◆ AIM OF THE EXERCISE
In the entries below, find every line with "learned" and copy it.
(GIVEN ENTRIES Opens)
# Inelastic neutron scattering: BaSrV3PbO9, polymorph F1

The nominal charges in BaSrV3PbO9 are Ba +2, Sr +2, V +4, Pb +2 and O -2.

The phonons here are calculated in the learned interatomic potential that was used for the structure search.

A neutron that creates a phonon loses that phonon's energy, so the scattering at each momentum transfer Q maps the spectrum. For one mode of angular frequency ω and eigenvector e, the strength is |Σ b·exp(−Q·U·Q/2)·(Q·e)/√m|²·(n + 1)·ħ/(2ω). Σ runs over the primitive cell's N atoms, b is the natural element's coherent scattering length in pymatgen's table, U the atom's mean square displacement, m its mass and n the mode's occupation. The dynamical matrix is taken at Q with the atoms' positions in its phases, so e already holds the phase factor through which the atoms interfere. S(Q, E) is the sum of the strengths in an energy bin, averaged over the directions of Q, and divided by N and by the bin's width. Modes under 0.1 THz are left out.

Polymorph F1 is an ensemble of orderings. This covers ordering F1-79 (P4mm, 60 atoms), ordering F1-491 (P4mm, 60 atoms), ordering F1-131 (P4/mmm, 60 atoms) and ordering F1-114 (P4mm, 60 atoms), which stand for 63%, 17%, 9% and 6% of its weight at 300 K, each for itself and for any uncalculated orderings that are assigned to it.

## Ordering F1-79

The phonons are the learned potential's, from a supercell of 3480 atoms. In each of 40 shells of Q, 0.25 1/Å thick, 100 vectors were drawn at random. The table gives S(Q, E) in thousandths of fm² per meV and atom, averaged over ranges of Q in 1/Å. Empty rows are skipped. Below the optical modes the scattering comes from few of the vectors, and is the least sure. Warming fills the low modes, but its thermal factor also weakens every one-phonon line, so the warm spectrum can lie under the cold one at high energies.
(GIVEN ENTRIES Closes)
◆ ANSWER TO THIS PROBLEM
The phonons here are calculated in the learned interatomic potential that was used for the structure search.
The phonons are the learned potential's, from a supercell of 3480 atoms. In each of 40 shells of Q, 0.25 1/Å thick, 100 vectors were drawn at random. The table gives S(Q, E) in thousandths of fm² per meV and atom, averaged over ranges of Q in 1/Å. Empty rows are skipped. Below the optical modes the scattering comes from few of the vectors, and is the least sure. Warming fills the low modes, but its thermal factor also weakens every one-phonon line, so the warm spectrum can lie under the cold one at high energies.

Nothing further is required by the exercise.